**Exercise goal**
The whole of the data, every line, should come back exactly the same.

**Information provided**

Compound	Space group	Case	Functional	Result
AlCaGeCl7	No. 143	gap: G0W0	the Bethe-Salpeter equation (on r2SCAN's bands)	lowest singlet exciton binding energy from the Bethe–Salpeter equation 2.023 eV; energy of the first bright exciton relative to the lowest singlet exciton 0.000 meV; energy of the first non-dark singlet exciton relative to the lowest singlet 0.000 meV; total oscillator strength of the first bright excitonic transition 1.53 per nm³; oscillator strength f of the lowest-energy bright exciton, maximized over light polarization 2.3 per nm³; singlet–triplet energy gap ΔEST 1226.1 meV
Mg3ZnO8NH3	No. 4	-	the Bethe-Salpeter equation (on r2SCAN's bands)	lowest singlet exciton binding energy from the Bethe–Salpeter equation 2.248 eV; energy of the first non-dark singlet exciton relative to the lowest singlet 1399 meV; singlet–triplet energy gap ΔEST 461.2 meV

**Response area**
Compound	Space group	Case	Functional	Result
AlCaGeCl7	No. 143	gap: G0W0	the Bethe-Salpeter equation (on r2SCAN's bands)	lowest singlet exciton binding energy from the Bethe–Salpeter equation 2.023 eV; energy of the first bright exciton relative to the lowest singlet exciton 0.000 meV; energy of the first non-dark singlet exciton relative to the lowest singlet 0.000 meV; total oscillator strength of the first bright excitonic transition 1.53 per nm³; oscillator strength f of the lowest-energy bright exciton, maximized over light polarization 2.3 per nm³; singlet–triplet energy gap ΔEST 1226.1 meV
Mg3ZnO8NH3	No. 4	-	the Bethe-Salpeter equation (on r2SCAN's bands)	lowest singlet exciton binding energy from the Bethe–Salpeter equation 2.248 eV; energy of the first non-dark singlet exciton relative to the lowest singlet 1399 meV; singlet–triplet energy gap ΔEST 461.2 meV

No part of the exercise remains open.